Goal of the exercise >> Set down again exactly the lines of the listing below that fall between the line holding "- HgZn4Se5 (No." and the line holding "- Al2HfO5 (No.", inclusive.

Available records >>
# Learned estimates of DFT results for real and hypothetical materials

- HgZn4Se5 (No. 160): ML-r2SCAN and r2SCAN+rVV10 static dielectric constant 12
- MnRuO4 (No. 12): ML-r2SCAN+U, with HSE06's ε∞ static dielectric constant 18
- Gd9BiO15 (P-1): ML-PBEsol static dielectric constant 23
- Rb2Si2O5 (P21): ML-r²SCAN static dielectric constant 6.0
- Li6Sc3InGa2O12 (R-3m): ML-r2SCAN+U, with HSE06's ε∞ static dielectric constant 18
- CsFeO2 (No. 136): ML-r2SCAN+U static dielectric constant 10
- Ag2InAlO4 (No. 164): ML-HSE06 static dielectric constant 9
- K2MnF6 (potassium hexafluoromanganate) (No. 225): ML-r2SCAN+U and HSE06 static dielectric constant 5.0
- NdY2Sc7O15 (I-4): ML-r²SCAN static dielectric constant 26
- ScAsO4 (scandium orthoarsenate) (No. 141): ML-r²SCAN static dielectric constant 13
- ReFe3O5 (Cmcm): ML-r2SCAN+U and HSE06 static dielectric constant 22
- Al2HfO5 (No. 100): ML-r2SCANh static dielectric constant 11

--

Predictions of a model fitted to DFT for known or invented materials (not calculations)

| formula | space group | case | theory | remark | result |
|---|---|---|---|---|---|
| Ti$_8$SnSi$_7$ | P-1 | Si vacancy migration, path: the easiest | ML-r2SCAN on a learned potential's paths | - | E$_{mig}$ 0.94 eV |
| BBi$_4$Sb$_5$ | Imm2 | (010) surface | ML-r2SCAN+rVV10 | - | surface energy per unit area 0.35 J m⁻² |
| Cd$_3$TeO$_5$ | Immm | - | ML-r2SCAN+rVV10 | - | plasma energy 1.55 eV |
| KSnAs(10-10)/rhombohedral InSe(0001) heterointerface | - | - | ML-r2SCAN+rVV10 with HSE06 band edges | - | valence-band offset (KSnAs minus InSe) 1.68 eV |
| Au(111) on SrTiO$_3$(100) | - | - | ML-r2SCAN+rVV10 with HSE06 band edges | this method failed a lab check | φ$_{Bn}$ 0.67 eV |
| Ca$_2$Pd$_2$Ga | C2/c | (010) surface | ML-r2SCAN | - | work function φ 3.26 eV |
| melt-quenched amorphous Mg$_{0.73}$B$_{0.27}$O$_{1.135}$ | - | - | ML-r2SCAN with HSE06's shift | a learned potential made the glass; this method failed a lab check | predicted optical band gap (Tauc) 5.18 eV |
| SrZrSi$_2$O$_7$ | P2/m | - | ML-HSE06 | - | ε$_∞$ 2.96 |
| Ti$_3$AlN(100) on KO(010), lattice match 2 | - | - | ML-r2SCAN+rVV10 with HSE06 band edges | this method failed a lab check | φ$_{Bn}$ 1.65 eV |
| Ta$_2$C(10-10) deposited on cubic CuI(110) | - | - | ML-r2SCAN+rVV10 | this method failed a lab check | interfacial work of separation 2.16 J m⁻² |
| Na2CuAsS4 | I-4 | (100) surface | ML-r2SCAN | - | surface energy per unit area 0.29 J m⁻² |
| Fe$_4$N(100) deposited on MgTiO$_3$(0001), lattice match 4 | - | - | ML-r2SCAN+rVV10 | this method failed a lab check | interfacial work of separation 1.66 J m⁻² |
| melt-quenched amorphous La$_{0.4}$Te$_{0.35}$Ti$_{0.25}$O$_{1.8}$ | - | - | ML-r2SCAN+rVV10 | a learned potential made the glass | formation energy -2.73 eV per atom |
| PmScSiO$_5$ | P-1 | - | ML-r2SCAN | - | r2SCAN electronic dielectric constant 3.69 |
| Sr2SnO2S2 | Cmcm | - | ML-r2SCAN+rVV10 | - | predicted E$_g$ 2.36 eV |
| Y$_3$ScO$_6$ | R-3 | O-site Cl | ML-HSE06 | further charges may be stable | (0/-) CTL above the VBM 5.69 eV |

==

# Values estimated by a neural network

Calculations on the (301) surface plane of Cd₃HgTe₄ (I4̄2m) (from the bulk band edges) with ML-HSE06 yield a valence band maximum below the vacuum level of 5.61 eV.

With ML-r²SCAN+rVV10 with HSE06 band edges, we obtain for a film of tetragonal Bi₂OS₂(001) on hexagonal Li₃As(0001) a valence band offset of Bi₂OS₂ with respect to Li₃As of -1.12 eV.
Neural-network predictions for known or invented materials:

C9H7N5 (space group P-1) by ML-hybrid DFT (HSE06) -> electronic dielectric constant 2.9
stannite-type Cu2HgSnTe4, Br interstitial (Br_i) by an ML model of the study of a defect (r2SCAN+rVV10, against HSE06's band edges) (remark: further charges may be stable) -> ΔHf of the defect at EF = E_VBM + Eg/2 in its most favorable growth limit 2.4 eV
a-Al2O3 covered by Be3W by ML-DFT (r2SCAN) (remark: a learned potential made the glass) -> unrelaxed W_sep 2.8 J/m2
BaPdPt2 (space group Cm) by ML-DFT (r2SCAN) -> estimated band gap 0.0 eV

Response area >>
- HgZn4Se5 (No. 160): ML-r2SCAN and r2SCAN+rVV10 static dielectric constant 12
- MnRuO4 (No. 12): ML-r2SCAN+U, with HSE06's ε∞ static dielectric constant 18
- Gd9BiO15 (P-1): ML-PBEsol static dielectric constant 23
- Rb2Si2O5 (P21): ML-r²SCAN static dielectric constant 6.0
- Li6Sc3InGa2O12 (R-3m): ML-r2SCAN+U, with HSE06's ε∞ static dielectric constant 18
- CsFeO2 (No. 136): ML-r2SCAN+U static dielectric constant 10
- Ag2InAlO4 (No. 164): ML-HSE06 static dielectric constant 9
- K2MnF6 (potassium hexafluoromanganate) (No. 225): ML-r2SCAN+U and HSE06 static dielectric constant 5.0
- NdY2Sc7O15 (I-4): ML-r²SCAN static dielectric constant 26
- ScAsO4 (scandium orthoarsenate) (No. 141): ML-r²SCAN static dielectric constant 13
- ReFe3O5 (Cmcm): ML-r2SCAN+U and HSE06 static dielectric constant 22
- Al2HfO5 (No. 100): ML-r2SCANh static dielectric constant 11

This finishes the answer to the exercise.